Below are entries. Reproduce exactly the lines between the line holding "glass: 0.06 eV" and the line holding "Si–O–Si angle 162°", inclusive, and only those.

[[ Exercise material open ]]

Si$_{52}$N$_{56}$H$_{16}$ model of Si-rich a-SiN:H with 13% hydrogen content, reaction Si-N + HF → Si-F + H-N of one molecule with one Si-N bond, for one typical Si–N bond of length 1.75 Å, Si bound to 1 H and 3 N, departing N bound to 3 Si, Si–N–Si angles of 108° and 125° to this bond
functional: r2SCAN+rVV10
remark: not checked against measurements; the glass is a bond-switching model
reactant complex energy with respect to the isolated molecule and the empty glass: -0.53 eV

vitreous Hf$_{2}$Si$_{2}$O$_{5}$N$_{2}$, reaction Si-O + HF → Si-F + H-O of one molecule with one Si-O bond, at one 1.6 Å bond picked for a low transition state, with the attacked Si bonded to 3 O and 1 N, and the leaving O to 1 Si and 1 Hf at an angle of 137° to the bond
functional: PBE0-D3(BJ) on r2SCAN+rVV10 geometries
remark: not checked against measurements; a learned potential made the glass; other bonds change too; the search is unsure in glasses with a metal
reactant complex energy with respect to the isolated molecule and the empty glass: -0.41 eV

amorphous SiBCN with 8% H (modelled as Si28B24N54C8H10), reaction B-C + NH3 → B-NH2 + H-C of one molecule with one B-C bond, at one 1.57 Å bond picked as typical, with the attacked B bonded to 2 N and 1 C, and the leaving C to 2 B and 2 Si at angles of 108°, 113° and 114° to the bond
functional: PBE0-D3(BJ) on r2SCAN+rVV10 geometries
remark: not checked against measurements; the glass is a bond-switching model; this glass's gap and easiest reactions may be those of defects
reactant complex energy with respect to the isolated molecule and the empty glass: -0.55 eV

hydrogenated amorphous silicon carbon nitride (SiCN:H) with 39 at.% H (model composition Si$_{36}$N$_{22}$C$_{28}$H$_{54}$), reaction Si-C + HCl → Si-Cl + H-C of one molecule with one Si-C bond, at one 1.92 Å Si–C linkage selected for a low-energy saddle point, target Si bonded to 2 N and 2 C, leaving C to 1 H and 3 Si, with Si–C–X angles of 93°, 102° and 146°
functional: rev-vdW-DF2 on r2SCAN+rVV10 geometries
remark: not checked against measurements; the glass is a bond-switching model
reactant complex energy with respect to the isolated molecule and the empty glass: -0.34 eV

Si$_{40}$O$_{40}$N$_{18}$C$_{10}$H$_{14}$ model of amorphous SiOCN with 11 at.% hydrogen, reaction Si-O + NH3 → Si-NH2 + H-O of one molecule with one Si-O bond, one 1.65 Å bond screened for low saddle-point and product energies, nearest neighbours 2 O plus 2 N for the attacked Si and 2 Si for the leaving O, whose bond angle is 134°
functional: r2SCAN on r2SCAN+rVV10 geometries
remark: not checked against measurements; the glass is a bond-switching model
reactant complex energy with respect to the isolated molecule and the empty glass: -0.43 eV

bond-switch-generated a-SiO$_{2}$ of normal density, reaction Si-O + NH3 → Si-NH2 + H-O of one molecule with one Si-O bond, scission of a representative 1.61 Å bond, with 4 O around the attacked silicon and 2 Si subtending 132° at the leaving oxygen
functional: rev-vdW-DF2 on r2SCAN+rVV10 geometries
remark: not checked against measurements; the glass is a bond-switching model
reactant complex energy with respect to the isolated molecule and the empty glass: -0.18 eV

porous OSG (SiCOH) network of composition Si$_{27}$C$_{18}$O$_{45}$H$_{54}$ with three Si atoms for every two methyl groups, reaction Si-CH3 + HF → Si-F + CH4 of one molecule with one Si-CH3 bond, a single typical 1.84 Å bond between the attacked Si (bound to 3 O, 1 C) and the leaving C (bound to 3 H, 1 Si, angles to the bond 111°, 111°, 111°)
functional: r2SCAN on r2SCAN+rVV10 geometries
remark: not checked against measurements; the glass is a bond-switching model
reactant complex energy with respect to the isolated molecule and the empty glass: -0.20 eV

organosilicate glass (SiCOH) with one methyl group to three Si (modelled as Si30C10O55H30), reaction Si-CH3 + H2 → Si-H + CH4 of one molecule with one Si-CH3 bond, at one 1.83 Å bond picked as typical, with the attacked Si bonded to 3 O and 1 C, and the leaving C to 3 H and 1 Si at angles of 109°, 111° and 113° to the bond
functional: r2SCAN+rVV10
remark: not checked against measurements; the glass is a bond-switching model
reactant complex energy with respect to the isolated molecule and the empty glass: -0.07 eV

borophosphosilicate glass with three B and two P to 14 Si (modelled as Si28B6P4O75), reaction B-O + H2 → B-H + H-O of one molecule with one B-O bond, at one 1.35 Å bond picked as typical, with the attacked B bonded to 3 O, and the leaving O to 1 B and 1 Si at an angle of 149° to the bond
functional: PBE0-D3(BJ) on r2SCAN+rVV10 geometries
remark: not checked against measurements; the glass is a bond-switching model
reactant complex energy with respect to the isolated molecule and the empty glass: -0.11 eV

hydrogenated amorphous silicon nitride (SiN:H) with 20% H (modelled as Si44N62H26), reaction Si-N + CH3OH → Si-OCH3 + H-N of one molecule with one Si-N bond, at one 1.74 Å bond picked as typical, with the attacked Si bonded to 1 H and 3 N, and the leaving N to 3 Si at angles of 111° and 126° to the bond
functional: rev-vdW-DF2 on r2SCAN+rVV10 geometries
remark: not checked against measurements; the glass is a bond-switching model
reactant complex energy with respect to the isolated molecule and the empty glass: 1.55 eV

amorphous Si4O5N2, reaction Si-O + HF → Si-F + H-O of one molecule with one Si-O bond, at one 1.59 Å bond picked as typical, with the attacked Si bonded to 4 O, and the leaving O to 2 Si at an angle of 128° to the bond
functional: PBE0-D3(BJ) on r2SCAN+rVV10 geometries
remark: not checked against measurements; a learned potential made the glass
reactant complex energy with respect to the isolated molecule and the empty glass: -0.30 eV

a-SiC:H (42 at.% H, Si$_{40}$C$_{44}$H$_{60}$), reaction Si-H + H2O → Si-OH + H2 of one molecule with one Si-H bond, single 1.48 Å bond chosen as typical, d(Si–H) = 1.48 Å and d(Si–C) = 1.85, 1.87, 1.89 Å at the attacked Si, leaving H coordinated to 1 Si
functional: rev-vdW-DF2 on r2SCAN+rVV10 geometries
remark: not checked against measurements; the glass is a bond-switching model
reactant complex energy with respect to the isolated molecule and the empty glass: -0.26 eV

amorphous Si2N2O, reaction Si-O + H2 → Si-H + H-O of one molecule with one Si-O bond, at one 1.64 Å bond picked as typical, with the attacked Si bonded to 1 O and 3 N, and the leaving O to 2 Si at an angle of 157° to the bond
functional: r2SCAN+rVV10
remark: not checked against measurements; a learned potential made the glass
reactant complex energy with respect to the isolated molecule and the empty glass: 0.06 eV

Si$_{32}$C$_{16}$O$_{48}$H$_{32}$ supercell representing OSG (SiCOH) with one CH$_{2}$ bridge per three oxygen bridges, reaction Si-O + NH3 → Si-NH2 + H-O of one molecule with one Si-O bond, for one 1.62 Å Si–O bond chosen for its low-energy transition state, attacked Si coordinated by 4 O, leaving O by 2 Si, Si–O–Si angle 162°
functional: r2SCAN on r2SCAN+rVV10 geometries
remark: not checked against measurements; the glass is a bond-switching model
reactant complex energy with respect to the isolated molecule and the empty glass: -0.07 eV

amorphous phosphosilicate with a 1:8 phosphorus-to-silicon atom ratio (represented by Si$_{32}$P$_{4}$O$_{74}$), reaction P-O + H2 → P-H + H-O of one molecule with one P-O bond, scission of a representative 1.59 Å bond, with 4 O around the attacked phosphorus and 2 P subtending 133° at the leaving oxygen
functional: PBE0-D3(BJ) on r2SCAN+rVV10 geometries
remark: not checked against measurements; the glass is a bond-switching model
reactant complex energy with respect to the isolated molecule and the empty glass: -0.10 eV

H-free amorphous silicon oxycarbide with 9 at.% C (Si$_{42}$C$_{10}$O$_{64}$ model), reaction Si-C + NH3 → Si-NH2 + H-C of one molecule with one Si-C bond, local environment of one typical 1.89 Å bond: 2 O and 2 C around the attacked Si, 4 Si around the leaving C, whose remaining bonds make 84°, 103° and 112° with that bond
functional: rev-vdW-DF2 on r2SCAN+rVV10 geometries
remark: not checked against measurements; the glass is a bond-switching model; other bonds change too
reactant complex energy with respect to the isolated molecule and the empty glass: 0.56 eV

hydrogenated amorphous silicon carbonitride (SiCN:H) with 21% H (modelled as Si46N32C26H28), reaction Si-H + HF → Si-F + H2 of one molecule with one Si-H bond, at one 1.49 Å bond picked for a low transition state, with the attacked Si bonded to 1 H, 1 N and 2 C, and the leaving H to 1 Si
functional: r2SCAN on r2SCAN+rVV10 geometries
remark: not checked against measurements; the glass is a bond-switching model; other bonds change too; this glass's gap and easiest reactions may be those of defects
reactant complex energy with respect to the isolated molecule and the empty glass: -0.31 eV

a-SiO$_{2}$ with OH:Si = 1:6 (Si$_{36}$O$_{75}$H$_{6}$ cell), reaction Si-O + HCl → Si-Cl + H-O of one molecule with one Si-O bond, scission of a representative 1.6 Å bond, with 4 O around the attacked silicon and 2 Si subtending 150° at the leaving oxygen
functional: r2SCAN+rVV10
remark: not checked against measurements; the glass is a bond-switching model
reactant complex energy with respect to the isolated molecule and the empty glass: -0.43 eV

vitreous Ta$_{2}$O$_{5}$, reaction Ta-O + HF → Ta-F + H-O of one molecule with one Ta-O bond, for one 2.06 Å Ta–O bond chosen for its low-energy transition state, attacked Ta coordinated by 5 O, leaving O by 2 Ta, Ta–O–Ta angle 139°
functional: PBE0-D3(BJ) on r2SCAN+rVV10 geometries
remark: not checked against measurements; a learned potential made the glass; other bonds change too; the search is unsure in glasses with a metal
reactant complex energy with respect to the isolated molecule and the empty glass: -0.22 eV

fluorosilicate glass (SiOF) with 7% F (modelled as Si36F8O68), reaction Si-F + HBr → Si-Br + HF of one molecule with one Si-F bond, at one 1.58 Å bond picked for a low transition state, with the attacked Si bonded to 1 F and 3 O, and the leaving F to 1 Si
functional: rev-vdW-DF2 on r2SCAN+rVV10 geometries
remark: not checked against measurements; the glass is a bond-switching model
reactant complex energy with respect to the isolated molecule and the empty glass: -0.41 eV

[[ Exercise material closed ]]

**Result of this task:**
reactant complex energy with respect to the isolated molecule and the empty glass: 0.06 eV

Si$_{32}$C$_{16}$O$_{48}$H$_{32}$ supercell representing OSG (SiCOH) with one CH$_{2}$ bridge per three oxygen bridges, reaction Si-O + NH3 → Si-NH2 + H-O of one molecule with one Si-O bond, for one 1.62 Å Si–O bond chosen for its low-energy transition state, attacked Si coordinated by 4 O, leaving O by 2 Si, Si–O–Si angle 162°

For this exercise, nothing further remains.